## WHAT YOU SHOULD DO
Take the entries below and retype them exactly.

[Collected data]
━━━━

Calculated properties

Crystal, Symmetry, Case, Method, Remark, Result
CaPo, Fm-3m, -, DFT-r2SCAN, -, longitudinal speed of sound in a polycrystal 3.347 km/s; transverse speed of sound in a polycrystal 1.972 km/s; elastic Debye temperature 198.9 K
Ta2MoAlN2, P4/nmm, "zinc dopant on an aluminum site, 1 in 8", DFT-PBEsol, -, density of states within about 0.4 eV of the Fermi level 0.305 states/eV per atom
(010)-oriented La2Fe2Al2C surface, C2/m, 6.3 Å film, BEEF-vdW, -, calculated band gap 0.00 eV
TiTa3Nb2C3, P3m1, -, OFR2, -, density of states within about 0.4 eV of the Fermi level 0.504 states/eV per atom
SnTeS4, C2/m, "freestanding sheet, 2 layers", r²SCAN+D3(BJ)-ATM+SOC, -, ionization energy 6.00 eV
Cs2InBiI6, R-3, "antimony dopant on a bismuth site, 1 in 4", PET-OMat-S (machine-learned potential), -, substitution energy 0.35 eV
Ba2NiF6, P-3m1, "(0001) surface, 9.0 Å film", DFT-HSE06, -, calculated band gap 5.87 eV
(10-10)-oriented Ca2MgAg3 surface, P-3m1, 13.0 Å film, BEEF-vdW, doubtful: it includes the strain energy of another functional's geometry, surface energy 0.72 J/m2
TaCu5, P4/mmm, -, EAM (force field), -, bulk modulus 125 GPa
Rh3In4, R-3m, "neutral native indium interstitial, 28-atom cell, Rh-rich", PET-OMat-S (machine-learned potential), -, formation energy 1.88 eV
MgVO3, Cmcm, "(010) surface, 5.1 Å film", r²SCAN+rVV10, -, net magnetic moment 0.20 μB/atom
Cu4MnSe4, I-42m, -, DFT-PBEsol, -, elastic constant C13 62.16 GPa; elastic constant C33 109.5 GPa; elastic constant C44 30.31 GPa; largest spin moment on one atom 3.221 μB; Poisson's ratio (Hill average) 0.339; longitudinal speed of sound in a polycrystal 4.237 km/s
(010)-oriented InAu2SnBi surface, C2/m, 8.9 Å film, DFT-r2SCAN, -, surface energy 0.51 J/m2
ordered Sc0.5Al0.5N, R3m, "neutral nitrogen vacancy (next to 3 Al and 1 Sc), 32-atom cell", DFT-HSE06, doubtful, net spin moment of the cell 0.500 μB; largest spin moment on one atom 0.065 μB
A15 Mo3Sn, Pm-3n, "Ta substituting for Mo, 1 in 24", DFT-r2SCAN, -, density of states within about 0.4 eV of the Fermi level 0.544 states/eV per atom
ordered Hf0.25Zr0.75O2, I-42m, "neutral interstitial lithium, 24-atom cell", DD-r²SCANH, "doubtful: a hybrid seldom loses a moment, so this one has probably kept a false state from its start", calculated widest gap near the Fermi level 5.168 eV; calculated gap between filled and empty levels 0.000 eV; net spin moment of the cell 0.000 μB; largest spin moment on one atom 0.000 μB
Ta3W2Mo2, P-1, "(001) surface, 11.9 Å film", DFT-HSE06, -, density of states within about 0.2 eV of the Fermi level 0.564 states/eV per atom
fluorite-type platinum dialuminide, Fm-3m, "gallium dopant on a platinum site, 1 in 16", r²SCAN+rVV10, doubtful, substitution energy 2.15 eV
Cs3Ag3P2, R-3m, -, DFT-HSE06, -, volume 32.5 Å³/atom
(100)-oriented ordered CdS0.2Te0.8 surface, I-4m2, 4.5 Å film, DFT-HSE06, -, calculated band gap 2.41 eV
(11-20)-oriented NaIBr2 surface, P63/mmc, 6.9 Å film, r²SCAN+D3(BJ), -, electron affinity 4.35 eV
(010)-oriented Pd3Ag2Sn surface, Cmmm, 12.3 Å film, r²SCAN+SOC, -, calculated band gap 0.00 eV
(010)-oriented Ag2SnSSe2 surface, Cmc21, 3.6 Å film, DFT (LDA), doubtful: it includes the strain energy of another functional's geometry, surface energy 0.37 J/m2
Pb8Se3Te4S, Pm, -, DFT-r2SCAN, -, onset of strong absorption (10 per μm) 1.565 eV; reflectance at 589 nm 56.38 %; refractive index at 589 nm 6.104; extinction coefficient at 589 nm 2.347; refractive index at 193 nm 1.075; extinction coefficient at 193 nm 1.386
In2SnO5, Cmcm, -, DFT-HSE06, -, formation energy -1.61 eV/atom
La7Bi2SbN2, I4/mmm, "neutral interstitial oxygen, 24-atom cell", SCAN+rVV10, -, density of states within about 0.4 eV of the Fermi level 0.634 states/eV per atom
Sc2HfIr2, P-3m1, -, DFT-PBEsol, -, density of states within about 0.2 eV of the Fermi level 0.585 states/eV per atom; shear modulus (Hill average) 56.38 GPa; Young's modulus (Hill average) 149.8 GPa; elastic constant C11 227.2 GPa; elastic constant C12 110.0 GPa; elastic constant C13 114.2 GPa
Mg3VRh4, P4/mmm, -, DFT-PBEsol, -, net magnetic moment 0.02 μB/atom
(001)-oriented Sc2Mo2C3 surface, C2/m, 5.2 Å film, TASK, -, work function 4.07 eV
YScAgIn, F-43m, -, vdW-DF3-opt1, -, density of states within about 0.4 eV of the Fermi level 0.880 states/eV per atom
Zr10IrSb5, C2, "scandium dopant on a zirconium site (site 4 of 6), 1 in 20", DFT-r2SCAN, -, lattice constant a 12.48 Å; lattice constant b 11.15 Å; lattice constant c 5.611 Å; mean distance from the doped site to its 15 nearest neighbours 3.314 Å; change in volume per atom 0.090 %
(110)-oriented VIr2Zn surface, P4/mmm, 3.9 Å film, rev-vdW-DF2, -, density of states within about 0.2 eV of the Fermi level 0.768 states/eV per atom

━━━━

## ANSWER FOR THE TASK
Calculated properties

Crystal, Symmetry, Case, Method, Remark, Result
CaPo, Fm-3m, -, DFT-r2SCAN, -, longitudinal speed of sound in a polycrystal 3.347 km/s; transverse speed of sound in a polycrystal 1.972 km/s; elastic Debye temperature 198.9 K
Ta2MoAlN2, P4/nmm, "zinc dopant on an aluminum site, 1 in 8", DFT-PBEsol, -, density of states within about 0.4 eV of the Fermi level 0.305 states/eV per atom
(010)-oriented La2Fe2Al2C surface, C2/m, 6.3 Å film, BEEF-vdW, -, calculated band gap 0.00 eV
TiTa3Nb2C3, P3m1, -, OFR2, -, density of states within about 0.4 eV of the Fermi level 0.504 states/eV per atom
SnTeS4, C2/m, "freestanding sheet, 2 layers", r²SCAN+D3(BJ)-ATM+SOC, -, ionization energy 6.00 eV
Cs2InBiI6, R-3, "antimony dopant on a bismuth site, 1 in 4", PET-OMat-S (machine-learned potential), -, substitution energy 0.35 eV
Ba2NiF6, P-3m1, "(0001) surface, 9.0 Å film", DFT-HSE06, -, calculated band gap 5.87 eV
(10-10)-oriented Ca2MgAg3 surface, P-3m1, 13.0 Å film, BEEF-vdW, doubtful: it includes the strain energy of another functional's geometry, surface energy 0.72 J/m2
TaCu5, P4/mmm, -, EAM (force field), -, bulk modulus 125 GPa
Rh3In4, R-3m, "neutral native indium interstitial, 28-atom cell, Rh-rich", PET-OMat-S (machine-learned potential), -, formation energy 1.88 eV
MgVO3, Cmcm, "(010) surface, 5.1 Å film", r²SCAN+rVV10, -, net magnetic moment 0.20 μB/atom
Cu4MnSe4, I-42m, -, DFT-PBEsol, -, elastic constant C13 62.16 GPa; elastic constant C33 109.5 GPa; elastic constant C44 30.31 GPa; largest spin moment on one atom 3.221 μB; Poisson's ratio (Hill average) 0.339; longitudinal speed of sound in a polycrystal 4.237 km/s
(010)-oriented InAu2SnBi surface, C2/m, 8.9 Å film, DFT-r2SCAN, -, surface energy 0.51 J/m2
ordered Sc0.5Al0.5N, R3m, "neutral nitrogen vacancy (next to 3 Al and 1 Sc), 32-atom cell", DFT-HSE06, doubtful, net spin moment of the cell 0.500 μB; largest spin moment on one atom 0.065 μB
A15 Mo3Sn, Pm-3n, "Ta substituting for Mo, 1 in 24", DFT-r2SCAN, -, density of states within about 0.4 eV of the Fermi level 0.544 states/eV per atom
ordered Hf0.25Zr0.75O2, I-42m, "neutral interstitial lithium, 24-atom cell", DD-r²SCANH, "doubtful: a hybrid seldom loses a moment, so this one has probably kept a false state from its start", calculated widest gap near the Fermi level 5.168 eV; calculated gap between filled and empty levels 0.000 eV; net spin moment of the cell 0.000 μB; largest spin moment on one atom 0.000 μB
Ta3W2Mo2, P-1, "(001) surface, 11.9 Å film", DFT-HSE06, -, density of states within about 0.2 eV of the Fermi level 0.564 states/eV per atom
fluorite-type platinum dialuminide, Fm-3m, "gallium dopant on a platinum site, 1 in 16", r²SCAN+rVV10, doubtful, substitution energy 2.15 eV
Cs3Ag3P2, R-3m, -, DFT-HSE06, -, volume 32.5 Å³/atom
(100)-oriented ordered CdS0.2Te0.8 surface, I-4m2, 4.5 Å film, DFT-HSE06, -, calculated band gap 2.41 eV
(11-20)-oriented NaIBr2 surface, P63/mmc, 6.9 Å film, r²SCAN+D3(BJ), -, electron affinity 4.35 eV
(010)-oriented Pd3Ag2Sn surface, Cmmm, 12.3 Å film, r²SCAN+SOC, -, calculated band gap 0.00 eV
(010)-oriented Ag2SnSSe2 surface, Cmc21, 3.6 Å film, DFT (LDA), doubtful: it includes the strain energy of another functional's geometry, surface energy 0.37 J/m2
Pb8Se3Te4S, Pm, -, DFT-r2SCAN, -, onset of strong absorption (10 per μm) 1.565 eV; reflectance at 589 nm 56.38 %; refractive index at 589 nm 6.104; extinction coefficient at 589 nm 2.347; refractive index at 193 nm 1.075; extinction coefficient at 193 nm 1.386
In2SnO5, Cmcm, -, DFT-HSE06, -, formation energy -1.61 eV/atom
La7Bi2SbN2, I4/mmm, "neutral interstitial oxygen, 24-atom cell", SCAN+rVV10, -, density of states within about 0.4 eV of the Fermi level 0.634 states/eV per atom
Sc2HfIr2, P-3m1, -, DFT-PBEsol, -, density of states within about 0.2 eV of the Fermi level 0.585 states/eV per atom; shear modulus (Hill average) 56.38 GPa; Young's modulus (Hill average) 149.8 GPa; elastic constant C11 227.2 GPa; elastic constant C12 110.0 GPa; elastic constant C13 114.2 GPa
Mg3VRh4, P4/mmm, -, DFT-PBEsol, -, net magnetic moment 0.02 μB/atom
(001)-oriented Sc2Mo2C3 surface, C2/m, 5.2 Å film, TASK, -, work function 4.07 eV
YScAgIn, F-43m, -, vdW-DF3-opt1, -, density of states within about 0.4 eV of the Fermi level 0.880 states/eV per atom
Zr10IrSb5, C2, "scandium dopant on a zirconium site (site 4 of 6), 1 in 20", DFT-r2SCAN, -, lattice constant a 12.48 Å; lattice constant b 11.15 Å; lattice constant c 5.611 Å; mean distance from the doped site to its 15 nearest neighbours 3.314 Å; change in volume per atom 0.090 %
(110)-oriented VIr2Zn surface, P4/mmm, 3.9 Å film, rev-vdW-DF2, -, density of states within about 0.2 eV of the Fermi level 0.768 states/eV per atom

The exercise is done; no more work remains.